▸ **Activity**: Each line of the data below containing "minimum" needs to be listed.

▸ **Data for analysis**:

r²SCAN+rVV10 predicts that tetragonal (P42/nmc) ZrO2 with Ga on 6.25% of the cation sites and compensating vacancies on 1.56% of the O sites (clamped to the polar phase's (001) plane at -1% biaxial strain, in its own lowest orientation, one quasi-random Zr30Ga2O63 cell) has a volume per cation of 33.13 Å³ and an average in-plane normal stress, (σ_1 + σ_2)/2, tension positive of -2.7 GPa.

Simulation summary

formula & symmetry & system & theory & result \\
\hline
Ti$_4$AuZnC$_2$ & P-6m2 & - & HSE06 hybrid DFT & ΔH$_f$ -0.70 eV/atom \\
MoPAs & Cmc2$_1$ & under biaxial strain of -1.5% in the (001) plane & r2SCAN meta-GGA & longest P–neighbour distance in the first coordination sphere 2.486 Å; strain along the (001) plane normal 1.074 % \\
YCuSSe & Cmm2 & - & DD-r2SCANH & calculated minimum direct band gap 2.102 eV \\
Si & Ia-3 & +1.8% shear strain between [001] and [110] & SCC-DFTB (tight binding) & ΔE vs. the undeformed cell 0.929 meV atom⁻¹; τ 0.915 GPa \\
Hf$_5$Si & R32 & using the Ti$_5$Si cell parameters & PET-OMat-S (machine-learned potential) & minimum optical phonon frequency ω$_{min}$ at the Γ point (imaginary modes negative) 82.56 cm⁻¹ \\
Mg$_3$VO$_4$ & P2/c & - & r2SCAN meta-GGA & volume 9.4 Å³ per atom \\
TiNiCuAl & P63mc & - & DFT (PBEsol) & calculated E$_g$ 0.00 eV \\
Ca$_2$AlF$_8$ & C2/m & - & r2SCAN meta-GGA & length of lattice vector a 9.399 Å; b-axis length 7.030 Å; c 4.512 Å; mass density 3.100 g cm⁻³; average nearest-neighbor distance ⟨d$_{NN}$⟩ 1.978 Å; conventional-cell β 111.4 deg \\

▸ **The answer**:
YCuSSe & Cmm2 & - & DD-r2SCANH & calculated minimum direct band gap 2.102 eV \\
Hf$_5$Si & R32 & using the Ti$_5$Si cell parameters & PET-OMat-S (machine-learned potential) & minimum optical phonon frequency ω$_{min}$ at the Γ point (imaginary modes negative) 82.56 cm⁻¹ \\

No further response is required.